--- Task brief ---
Transcribe the data below verbatim from the line with "(+/0) 2.45 eV |" to the line with "film of cubic YZn(100)". Include both of those lines.

<<<<

| formula | space group | system | theory | remark | result |
|---|---|---|---|---|---|
| Li2MgGeO4 (lithium magnesium germanate) | Pc | (10-2) slab | ML-r2SCAN+rVV10 | - | E_surf 1.22 J/m^2 |
| LaAuZn intermetallic | P-62m | - | ML-r2SCAN+rVV10 | - | predicted band-gap energy 0.00 eV |
| calcium lanthanum silver antimonide Ca2La8Ag3Sb16 | P-4m2 | (112) slab | ML-r2SCAN+rVV10 | - | E_surf 0.87 J/m^2 |
| Ga12H8CoNiN8O4 | C2/c | - | ML-r2SCAN+rVV10 | - | modulus of rigidity (G) 36.5 GPa |
| barium thorium sulfide BaThS3 | Cmcm | Th_S center | ML-HSE06 | further charges may be stable | trap level Et − Ev (+/0) 2.45 eV |
| titanium oxide Ti13O7 | P-1 | (001) slab | ML-r2SCAN+U | - | WF 3.69 eV |
| glassy 35.1La2O3–42.7ZrO2–17.6Al2O3–4.6SiO2 (mol%) | - | - | ML-r2SCAN+rVV10 | a learned potential made the glass | modulus of elasticity 100 GPa |
| SrO-ended SrTiO3(001) covered by CuZn(110) | - | - | ML-r2SCAN+rVV10 | this method failed a lab check | interface separation energy 0.81 J/m^2 |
Approximate values from a learned model for real and hypothetical materials.

Formula & Functional & Remark & φBn [eV] \\
\hline
film of cubic YZn(100) on rhombohedral RbLaS2(10-14) & ML-r2SCAN+rVV10 with HSE06 band edges & this method failed a lab check & 0.41 \\
film of tetragonal MoO2(001) on cubic LiH(100) & ML-r2SCAN+rVV10 with HSE06 band edges & this method failed a lab check & 2.06 \\
film of cubic Al(100) on tetragonal LaSF(001) & ML-r2SCAN+rVV10 with HSE06 band edges & this method failed a lab check & -0.23 \\
film of cubic Nb3Ge(110) on trigonal La2O2Se(0001) & ML-r2SCAN+rVV10 with HSE06 band edges & this method failed a lab check & 0.79 \\
film of cubic TiN(100) on SrSnS3(101) [Pnma], coincidence cell 2 & ML-r2SCAN+rVV10 with HSE06 band edges & this method failed a lab check & 0.08 \\
film of TiSi2(001) [Fddd] on trigonal SrSb2O6(10-11) & ML-r2SCAN+rVV10 with HSE06 band edges & this method failed a lab check & 0.43 \\
film of hexagonal V2AlC(0001) on rhombohedral ZnGeO3(0001) & ML-r2SCAN+rVV10 with HSE06 band edges & this method failed a lab check & -0.02 \\
film of tetragonal CuAu(001) on tetragonal AgIn5Se8(001) & ML-r2SCAN+rVV10 with HSE06 band edges & this method failed a lab check & 0.20 \\
film of cubic YSe(100) on orthorhombic ZnO2H2(001) & ML-r2SCAN+rVV10 with HSE06 band edges & this method failed a lab check & 0.49 \\
film of cubic CoSi(100) on cubic Y3Al5O12(110) & ML-r2SCAN+rVV10 with HSE06 band edges & this method failed a lab check & 2.36 \\
film of trigonal Zr5Te6(11-20) on orthorhombic LiC(112), coincidence cell 4 & ML-r2SCAN+rVV10 with HSE06 band edges & this method failed a lab check & 0.69 \\
film of hexagonal Hf(0001) on tetragonal AgIn5Se8(001) & ML-r2SCAN+rVV10 with HSE06 band edges & this method failed a lab check & 0.68 \\
I4/mmm Mn2Au(001) on Cmc21 Sr2Nb2O7(010) & ML-r2SCAN+rVV10 with HSE06 band edges & this method failed a lab check & -0.03 \\
film of cubic Al(100) on tetragonal TeO2(100) & ML-r2SCAN+rVV10 with HSE06 band edges & this method failed a lab check & 1.48 \\
film of cubic RhSi(110) on orthorhombic Cu2ZnSiS4(010) & ML-r2SCAN+rVV10 with HSE06 band edges & this method failed a lab check & 1.48 \\
film of cubic Mo3Si(100) on orthorhombic AlInN2(010) [wurtzite (10-10)] & ML-r2SCAN+rVV10 with HSE06 band edges & this method failed a lab check & 0.43 \\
Estimates, from a fitted model

# ML-estimated elastic stiffness constant C12 [GPa]; ML-estimated volume per atom [Å^3]; ML-estimated total thermal conductivity [W/(m K)]; ML-estimated volume modulus [GPa]
Cs₂F₄I₂Ti: 12, 28, 0.80, 15
rhombohedral CaSeO₃ (calcium selenite) (R3̄c): 42, 14.3, 2.30, 59
NbC₂ (niobium dicarbide): 150, 9.7, 61, 290
Ag₄GaPr: 66, 19.4, 14.7, 80
Rb1.2Cs1.8TlF6: 19, 21, 0.91, 30
RhO₃ (rhodium trioxide): 68, 11.0, 9.9, 100
Mo3Sb3.99Te3.01: 61, 23, 3.28, 100
GeO₃: 20, 14.0, 7.1, 35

Within ML-r2SCAN+rVV10, C₂₂H₃₈Cl₂O₈P₂Pt in P-1, triclinic is found to have a magnetization M of 0.001 Bohr magnetons per atom.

| compound | symmetry | system | functional | remark | result |
|---|---|---|---|---|---|
| Mo3Mn | Pm-3n, No. 223 | - | ML-r2SCAN, quasi-harmonic to first order | - | r2SCAN-calculated average linear thermal expansivity at T = 300 K 6.6 ×10⁻⁶ K⁻¹ |
| (111)-oriented β-cobalt metal surface | - | - | ML-r2SCAN+rVV10 | - | surface energy σ 2.64 J/m^2 |
| Sr3Fe2O5 | Immm, No. 71 | - | ML-HSE06 | - | high-frequency relative permittivity 4.38 |
| (041)-oriented La4Mn3CrSi4B12 surface | C222, No. 21 | - | ML-r²SCAN | - | surface energy σ 1.60 J/m^2 |
| Nb2PdSe6 | Cmc2_1, No. 36 | - | ML-r²SCAN | - | bare plasma frequency ωpl 1.40 eV |
| Sr2SmMgN3 | C2/m, No. 12 | - | ML-r²SCAN | - | low-frequency dielectric constant 26.4 |
| Zn (0001)/SiC (110) (zinc blende type) interface | - | - | ML-r2SCAN+rVV10 with HSE06 band edges | - | n-SBH 0.56 eV |
| barium tantalum oxide glass (Ba0.76Ta0.24O1.36) | - | - | ML-r2SCAN with HSE06's shift | a learned potential made the glass; this method failed a lab check | predicted Tauc-plot optical bandgap 4.53 eV |
| (001)-oriented Sc5Ni2Ag surface | I4/mcm, No. 140 | - | ML-r²SCAN | - | work function 3.64 eV |
| Ag2SiSeS2 | Imm2, No. 44 | bismuth-for-silicon substitution | ML-HSE06 | further charges may be stable | acceptor ionization energy (0/-1) 0.65 eV |
| nickel | - | dilute solid solution of germanium | ML-r²SCAN | - | E_sol relative to the pure solute element -0.78 eV |
| KMnZnGa4 | Cm | - | ML-r²SCAN | - | bulk elastic modulus 40.2 GPa |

| compound | symmetry | theory | ρ_0λ along the best axis [×10⁻¹⁶ Ω m²] |
|---|---|---|---|
| SrIr4Al3 | P4/mmm | ML-r2SCAN | 11.9 |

Estimates, from a fitted model

For each compound: ML-estimated band gap [electron volts]; ML-estimated bulk modulus B [GPa]; ML-estimated polycrystalline shear modulus [GPa]
Nd3Y3MoO11 | 2.46 148 69
Er$_{0.49}$Lu$_{0.51}$VO$_4$ | 3.65 140 54
Sn$_{0.97}$Sb$_{0.03}$S | 1.10 32.9 19.9
BaYCuS3 | 2.41 58 31.9
Gd$_{0.9}$Dy$_{0.1}$H$_3$ | 2.51 77 48.2
O2 Sc1 Tl1 | 2.55 99 44.6
KLaSn$_{0.9}$Ge$_{0.1}$ | 0.48 27.4 15.4
Bi3 I1 In2 S7 | 1.56 36.1 18.7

Estimates, from a fitted model

# ML-estimated bandgap [eV]; ML-estimated highest optical phonon frequency [cm⁻¹]
Gd3.72Sc0.28S6: 2.28 345
PbMo0.87W0.13O4: 3.49 921
Sr2Zn0.96Co0.04MoO6: 2.30 823
Cd3As0.61P1.39: 0.35 299
BaSe0.98S0.02O4: 5.22 958
Ca2MgSi1.9Ge0.1O7: 6.84 1010
BaCaSi2GeO8: 5.70 1070
KYb(VS3)2: 0.71 430
K3Ga3Si7S20: 3.72 601
SrBe2Sb2: 0.75 468
In0.13Al0.64Ga0.207B0.023N: 4.17 833
Mg2GaFeO5: 2.46 727
BaGd2CuTe3S3: 0.91 308
NaRhSe2: 0.94 234
Lu0.61Er0.39VO4: 3.65 907
Gd0.25Sm0.75Al3S6: 2.82 484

{"compound": "tetragonal In4Sb2AsP", "space_group": "P4_12_12", "system": "(104) face, from the bulk band edges", "method": "ML-r²SCAN+rVV10", "E_vac − E_VBM [eV]": 4.90}
{"compound": "rhombohedral Mo3TlFr2F12", "space_group": "R-3m", "system": "(01-12) face, from the bulk band edges", "method": "ML-r²SCAN+U", "E_vac − E_VBM [eV]": 5.13}
{"compound": "LiTlO2", "space_group": "R-3m", "system": "(10-11) surface, from the bulk band edges", "method": "ML-DFT-HSE06", "E_vac − E_VBM [eV]": 6.66}
{"compound": "rhombohedral CdBi2O4", "space_group": "R-3m", "system": "(0001) face, from the bulk band edges", "method": "ML-r²SCAN+rVV10", "E_vac − E_VBM [eV]": 4.84}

Estimates, from a fitted model

Each compound, then its ML-estimated band gap energy [electron volts]
LiCrN$_2$ is 0.66
Zn2SSeO7 is 5.22
VZnAgS4 is 1.17
ScMoO$_4$ is 1.41
cesium hydrosulfide (CsHS) is 4.45
K$_{1.2}$Na$_{1.8}$LiIrO$_4$ is 1.11
Fe$_2$BAs$_3$O$_{12}$ is 3.07
Zn$_4$FeS$_5$ is 2.63
Na$_2$Si$_2$S$_9$ is 3.05
Xe$_{0.99}$Ba$_{0.01}$ is 9.10
Ba3Ho2(PSe4)4 (space group Pbcn) is 2.16
Eu$_{0.8}$Pd$_{0.2}$Se is 1.34
V$_{0.96}$Cu$_{0.04}$Br$_5$ is 1.36
Na$_2$Hg$_3$(ZrS$_4$)$_2$ is 2.33
Ba$_4$Ti$_3$S$_{9.2}$Te$_{0.8}$ is 0.58
Pt$_{0.95}$Rh$_{0.05}$S$_2$ is 0.90
KTi0.8Ge0.2AsO5 is 3.19
Gd$_{0.4}$Nd$_{0.6}$ScO$_3$ is 5.61
KAl$_5$Cd$_4$S$_{12}$ is 3.26
YV2BiO7.95S0.05 (space group I41/amd) is 2.69
As3AlSn2Se8 is 1.29
Ca5V3Rb0.12O11.88F is 4.22
SiBiS$_3$ is 1.33
LiCuGa$_2$S$_4$ is 2.97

| Crystal | Space group | System | Functional | Remark | Result |
|---|---|---|---|---|---|
| BiGaAl₂O₆ | C2/c | - | ML-r2SCAN+U | without LO-TO splitting | top optical phonon 879 cm-1 |
| Te₂Mo₅O₁₈ | Pnma | - | ML-r2SCAN+U | without LO-TO splitting | top optical phonon 1019 cm-1 |
| LiMn₂Cu₈Si | Cmcm | (110) face | ML-DFT (r2SCAN) | - | surface energy 1.44 J/m2 |
| K₃Nb₂O₆F | I4/mmm | - | ML-DFT (r2SCAN) | - | hole mass 2.34 m_e |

>>>>

--- Solved exercise ---
| barium thorium sulfide BaThS3 | Cmcm | Th_S center | ML-HSE06 | further charges may be stable | trap level Et − Ev (+/0) 2.45 eV |
| titanium oxide Ti13O7 | P-1 | (001) slab | ML-r2SCAN+U | - | WF 3.69 eV |
| glassy 35.1La2O3–42.7ZrO2–17.6Al2O3–4.6SiO2 (mol%) | - | - | ML-r2SCAN+rVV10 | a learned potential made the glass | modulus of elasticity 100 GPa |
| SrO-ended SrTiO3(001) covered by CuZn(110) | - | - | ML-r2SCAN+rVV10 | this method failed a lab check | interface separation energy 0.81 J/m^2 |
Approximate values from a learned model for real and hypothetical materials.

Formula & Functional & Remark & φBn [eV] \\
\hline
film of cubic YZn(100) on rhombohedral RbLaS2(10-14) & ML-r2SCAN+rVV10 with HSE06 band edges & this method failed a lab check & 0.41 \\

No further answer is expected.